REQUIRED ACTION:
Reproduce the records word for word, from the first line to the line containing "A: The ballistic".

"""

Computed values

| compound | space group | case | functional | remark | theoretical band gap [eV] |
|---|---|---|---|---|---|
| rhombohedral Hf₂Te₃ | R3̄ | - | HSE06 | - | 0.0 |
| trigonal Ag₂HfCl₆ | P3̄1m | 2D form, 1 layer | HISS+SOC | - | 4.9 |
| tetragonal PtAg₃Zn₄ | P4/mmm | - | HSE06 | - | 0.0 |
| orthorhombic TiAuAl | Cmcm | - | HSE06 | - | 0.0 |
| tetragonal V₅Cr₄Zn(101) | P4/mmm | 8.6 Å film | HSE06 | - | 0.0 |
| cubic NbMnIrAl | F4̄3m | - | r²SCAN | - | 0.0 |
| tetragonal MnPd₄(001) | I4/m | 5.9 Å film | HSE06 | not the ground state | 0.0 |
| tetragonal TiTaWAl(110) | P4mm | 9.2 Å film | r²SCAN | - | 0.0 |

Computed values

Task: estimate the HISS result for an O vacancy near the interface of amorphous Al2O3 on bixbyite In2O3(001) (1.2 Å into the amorphous Al2O3 from interface 1, total charge 0, reaction: the O vacancy + H2 → 2 H on its cations) (remark: one path at one site in one model; an end point may not be fully relaxed; more than one step, with one saddle converged; not checked against measurements).
Answer: reverse barrier 1.39 eV

Q: What does HSE06 on r2SCAN geometries give for a Zn atom (bonded to 4 O at 1.89 to 2.19 Å) in amorphous 1:1:4 indium-gallium-zinc oxide (defect-free, quenched sample 3) (remark: such values missed their lab check; a learned potential made the glass; the sign means little, as η is near 1)?
A: The quadrupole coupling C_Q of ⁶⁷Zn is -16.4 MHz.

Task: estimate the HSE result for a defect pair of N at a substitutional site and N at a substitutional site in Si (in its lowest form at each charge).
Answer: lowest principal value of the elastic dipole (positive if it expands the crystal) (charge 0) -35.5 eV, middle principal value of the elastic dipole (positive if it expands the crystal) (charge 0) -35.5 eV and highest principal value of the elastic dipole (positive if it expands the crystal) (charge 0) -2.2 eV

Q: What does LAK give for thiospinel CuZr2S4 (r2SCAN structure)?
A: The ballistic conductance per area (across the (001) plane) is 0.318 ×10¹⁵ S/m², the ballistic conductance per area (across the (110) plane) is 0.341 ×10¹⁵ S/m² and the ballistic conductance per area (across the (111) plane) is 0.351 ×10¹⁵ S/m².

Q: What does scalar-relativistic r2SCAN give for an isolated system of one neutral phosphorus atom and one neutral germanium atom (lowest electronic state found)?
A: The highest occupied orbital energy (0.5 Å apart) is -2.05 eV, the highest occupied orbital energy (0.6 Å apart) is -1.37 eV, the highest occupied orbital energy (0.7 Å apart) is -2.38 eV, the highest occupied orbital energy (0.8 Å apart) is -3.03 eV, the highest occupied orbital energy (0.9 Å apart) is -3.48 eV and the highest occupied orbital energy (1 Å apart) is -3.87 eV.

Task: estimate the PBEsol ΔSCF on r2SCAN+rVV10 geometries result for a surface O atom (bonded to 2 Ru, and to Ge of the adsorbate; 0.5 Å above the adsorbate-free surface's top heavy atom) beside reacted GeCl4 (split into Cl2Ge (on O and Ru) and 2 × Cl (on Ru)) on Ru(0001) with one hcp-bound O atom per four top-layer Ru atoms (2×2 periodicity) (coverage 0.99 per nm²) (remark: its lab check passed, but had no case like this; other products may be lower).
Answer: core-level O 1s binding energy (from the Fermi level, calibrated to one measured line) 530.04 eV

Task: estimate the PBEsol ΔSCF on r2SCAN+rVV10 geometries result for a C atom (in C4H10Ga; bonded to 3 H and C; one of 2 alike) of reacted GaEt3 (split into C4H10Ga (on Al and Ni) and C2H5 (on Al and Ni)) on pristine NiAl(110) (coverage 1.08 per nm²) (remark: not checked against measurements; other products may be lower).
Answer: core-level C 1s binding-energy shift (relative to C bonded to 3 H and C in gaseous GaEt3, after adding the adsorbate-free surface's work function) -0.97 eV

Q: What does transition-state theory on optB88-vdW//r2SCAN+rVV10 give for the reaction toluidine → toluidine* (which only swaps a proton with the surface; toluidine = p-toluidine) on amorphous HfO2 surface with an OH density of 6.7 nm⁻² (1.19 nm² cell, gas at 10 Pa) (remark: r2SCAN+rVV10 missed its lab check on sticking probabilities; one patch of a glass that a learned potential made; other bonds change too; the product can fall back, so it assumes a further step that takes 1 s; the step only swaps a proton, and leaves the molecule whole)?
A: The log10 of the net rate per site in s⁻¹, ignoring competing reactions (150 °C) is -0.9, the log10 of the net rate per site in s⁻¹, ignoring competing reactions (250 °C) is -0.6, the log10 of the net rate per site in s⁻¹, ignoring competing reactions (350 °C) is -2.7 and the log10 of the net rate per site in s⁻¹, ignoring competing reactions (450 °C) is -4.4.

Task: estimate the r2SCAN-D4//ωB97X-D3(BJ) result for the gas-phase dissociative electron attachment e⁻ + Ru(MeCp)(NH2) → Ru(MeCp)⁻ + NH2 (remark: not checked against measurements; a ground state's spin is unsure).
Answer: thermochemical threshold energy at 0 K 3.37 eV

Task: estimate the PBE0-D3(BJ)//ωB97X-D3(BJ) result for the gas-phase dissociative ionization e⁻ + SiH2(NEt2) → SiH(NEt2)⁺ + H + 2 e⁻ (remark: not checked against measurements).
Answer: thermochemical threshold energy at 0 K 9.86 eV

Q: What does r2SCAN with HSE06 band edges give for As on Ba's site in tetragonal BaTiO3 in P4mm (remark: the perfect host is probably unstable at 0 K)?
A: The zero phonon line (electron capture at charge +2) is 2.69 eV, the relaxation energy (electron capture at charge +2) is 1.31 eV, the mean phonon energy (electron capture at charge +2) is 59 meV, the classical barrier to nonradiative capture (electron capture at charge +2) is 0.36 eV and the emission width at 300 K (electron capture at charge +2) is 0.73 eV.

Task: estimate the GGA-PBEsol result for copper as a solute on the (110) face of cubic Mo in Im-3m (unreconstructed, with the step along [1-11], on the vicinal (5 4 -1) surface with terraces 11.5 Å wide, one Cu per 8.1 Å of step, with Cu attached to the step as an adatom) (remark: converged only to about 0.04 eV).
Answer: change in the work function from the clean surface's 0.00 eV

Task: estimate the LAK on r2SCAN geometries result for a Ga atom (bonded to 6 O; to 5 O without the defect; 2.35 Å from the defect) at interstitial H (charge -1; as a hydroxyl; nearest metals Ga at 2.3 Å, Ga at 2.5 Å, In at 2.7 Å, Ga at 2.9 Å and In at 3.1 Å) in amorphous In-Ga-O with In:Ga = 1:2 (remark: such values missed their lab check; a learned potential made the glass; metals trap two of the electrons, and in HSE06 such forms are almost never as stable as charge +1).
Answer: quadrupole coupling C_Q of ⁷¹Ga 10.5 MHz

Task: estimate the r2SCAN on r2SCAN+rVV10 geometries result for Y in place of Ga at the 180° domain wall on (10-10) in wurtzite GaN (the zigzag inversion boundary IDB*, charge 0, one defect per 99 Å² of wall) (remark: not checked against measurements).
Answer: binding energy to the wall (positive if they attract) 0.140 eV and size of its energy difference between the two domains 0.000 eV

Q: What does transition-state theory with Eckart tunneling on r2SCAN-D4//ωB97X-D3(BJ) give for TaBr5 + HI → TaBr4I + HBr (gas-phase protonolysis) (remark: the same calculation in ωB97M-V missed its lab check on rates)?
A: The log10 of the rate constant in cm³ molecule⁻¹ s⁻¹ (100 °C, high-pressure limit) is -15.8, the log10 of the rate constant in cm³ molecule⁻¹ s⁻¹ (200 °C, high-pressure limit) is -15.3, the log10 of the rate constant in cm³ molecule⁻¹ s⁻¹ (300 °C, high-pressure limit) is -14.9 and the log10 of the rate constant in cm³ molecule⁻¹ s⁻¹ (400 °C, high-pressure limit) is -14.6.

Q: What does r2SCAN+rVV10 give for HF-adsorbed fluorinated rutile TiO2(110) (rearranged, terminal + bridging F, 5.2 HF/nm²) (1.15 nm² cell) (remark: a rebuilt layer, which a real surface needn't reach; from a provisional projection; sensitive to the slab's thickness)?
A: The mean H-O ICOHP (added H bonded to 1 O) is -9.33 eV and the mean H-O bond order ICOBI (added H bonded to 1 O) is 0.74.

Task: estimate the HSE result for Sr on the W site in 2H-WSe2.
Answer: distance from the Sr atom to its nearest neighbour, Se (charge 0) 2.78 Å, displacement of the Sr atom from the lattice site (charge 0) 0.04 Å, distance from the Sr atom to its nearest neighbour, Se (charge -1) 2.77 Å and displacement of the Sr atom from the lattice site (charge -1) 0.02 Å

Q: What does r²SCAN give for Al on Si's site next to Mg on Si's site in α-quartz SiO2 in P3221 (charge -1) (remark: such values missed their lab check)?
A: The initial-state O 1s binding-energy shift from the perfect crystal (one atom 1.1 Å from the defect's centre) is 0.84 eV, the initial-state O 1s binding-energy shift from the perfect crystal (one atom 2.1 Å from the defect's centre) is 1.35 eV, the initial-state O 1s binding-energy shift from the perfect crystal (one atom 2.2 Å from the defect's centre) is -1.47 eV, the initial-state O 1s binding-energy shift from the perfect crystal (one atom 2.4 Å from the defect's centre, the lower in value of 2 sorts there) is -2.78 eV, the initial-state O 1s binding-energy shift from the perfect crystal (one atom 2.4 Å from the defect's centre, the higher in value of 2 sorts there) is -1.79 eV and the initial-state O 1s binding-energy shift from the perfect crystal (one atom 3.0 Å from the defect's centre) is -1.74 eV.

Task: estimate the r2SCAN+rVV10 result for tricarbonyl(1,3-cyclohexadiene)ruthenium adsorbed on amorphous Al2O3 surface with an OH density of 7.2 nm⁻² (1.11 nm² cell) (remark: not checked against measurements; one patch of a glass that a learned potential made; the slab has a lower form).
Answer: molecular adsorption energy (negative if bound) -0.94 eV

Q: What does a collision-limit estimate on r2SCAN-D4//PBE0-D3(BJ) with Lindemann falloff give for the gas-phase reaction SiBr3Cl → SiBr3 + Cl (remark: not checked against measurements)?
A: The log10 of an upper bound on the rate constant in s⁻¹ (300 °C, in 100 Pa of N2) is -21.8.

Q: What does LAK give for cubic La3GaBr3 in Pm-3m (r2SCAN structure) (remark: without dispersion, so weakly bound layers or chains may lie too far apart)?
A: The mean Fermi velocity is 5.77 ×10⁵ m/s.

Q: What does one-shot HSE06 on r2SCAN+rVV10 orbitals and geometries give for an isolated slab with 4 metal-atom layers built from bulk ferroelectric Pca21 Hf0.5Zr0.5O2 in the (001) orientation (polar axis c, Hf and Zr in alternate planes, with 1 × (OH⁻ added on the positive face and H⁺ added on the negative face) per 26 Å² cell) (remark: not checked against measurements; sensitive to the arrangement of H; the k-mesh can miss a band edge)?
A: The ionisation energy (polarization's positive face) is 7.19 eV, the ionisation energy (polarization's negative face) is 7.13 eV, the electron affinity (polarization's positive face) is 2.19 eV, the electron affinity (polarization's negative face) is 2.13 eV and the calculated band gap (counting any surface states) is 5.00 eV.

Q: What does r2SCAN-D4//ωB97X-D3(BJ) give for electron attachment to an isolated FeO(OH)2 molecule with dissociation into neutral FeO(OH) and the OH⁻ anion (remark: not checked against measurements; the double hybrid and the other functionals disagree; a ground state's spin is unsure)?
A: The thermochemical threshold energy at 0 K is 1.80 eV.

Task: estimate the r²SCAN result for N occupying the oxygen site in underdense a-InGaZnO4 (ρ = 5.53 g cm⁻³) (at an O site originally bonded to Ga at 1.86 Å, Zn at 1.94 Å, In at 2.32 Å, In at 2.40 Å) (remark: a learned potential made the glass; not checked against measurements, and a related check on crystals missed; one site in one model).
Answer: reaction energy of filling the O vacancy (negative if favourable) (from ½N2, charge 0 when empty and -1 when filled, Fermi level at the conduction band minimum) 0.38 eV and reaction energy of filling the O vacancy (negative if favourable) (from ½N2, charge +2 when empty and -1 when filled, Fermi level at the conduction band minimum) 0.70 eV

"""

OUTPUT FOR THIS TASK:
Computed values

| compound | space group | case | functional | remark | theoretical band gap [eV] |
|---|---|---|---|---|---|
| rhombohedral Hf₂Te₃ | R3̄ | - | HSE06 | - | 0.0 |
| trigonal Ag₂HfCl₆ | P3̄1m | 2D form, 1 layer | HISS+SOC | - | 4.9 |
| tetragonal PtAg₃Zn₄ | P4/mmm | - | HSE06 | - | 0.0 |
| orthorhombic TiAuAl | Cmcm | - | HSE06 | - | 0.0 |
| tetragonal V₅Cr₄Zn(101) | P4/mmm | 8.6 Å film | HSE06 | - | 0.0 |
| cubic NbMnIrAl | F4̄3m | - | r²SCAN | - | 0.0 |
| tetragonal MnPd₄(001) | I4/m | 5.9 Å film | HSE06 | not the ground state | 0.0 |
| tetragonal TiTaWAl(110) | P4mm | 9.2 Å film | r²SCAN | - | 0.0 |

Computed values

Task: estimate the HISS result for an O vacancy near the interface of amorphous Al2O3 on bixbyite In2O3(001) (1.2 Å into the amorphous Al2O3 from interface 1, total charge 0, reaction: the O vacancy + H2 → 2 H on its cations) (remark: one path at one site in one model; an end point may not be fully relaxed; more than one step, with one saddle converged; not checked against measurements).
Answer: reverse barrier 1.39 eV

Q: What does HSE06 on r2SCAN geometries give for a Zn atom (bonded to 4 O at 1.89 to 2.19 Å) in amorphous 1:1:4 indium-gallium-zinc oxide (defect-free, quenched sample 3) (remark: such values missed their lab check; a learned potential made the glass; the sign means little, as η is near 1)?
A: The quadrupole coupling C_Q of ⁶⁷Zn is -16.4 MHz.

Task: estimate the HSE result for a defect pair of N at a substitutional site and N at a substitutional site in Si (in its lowest form at each charge).
Answer: lowest principal value of the elastic dipole (positive if it expands the crystal) (charge 0) -35.5 eV, middle principal value of the elastic dipole (positive if it expands the crystal) (charge 0) -35.5 eV and highest principal value of the elastic dipole (positive if it expands the crystal) (charge 0) -2.2 eV

Q: What does LAK give for thiospinel CuZr2S4 (r2SCAN structure)?
A: The ballistic conductance per area (across the (001) plane) is 0.318 ×10¹⁵ S/m², the ballistic conductance per area (across the (110) plane) is 0.341 ×10¹⁵ S/m² and the ballistic conductance per area (across the (111) plane) is 0.351 ×10¹⁵ S/m².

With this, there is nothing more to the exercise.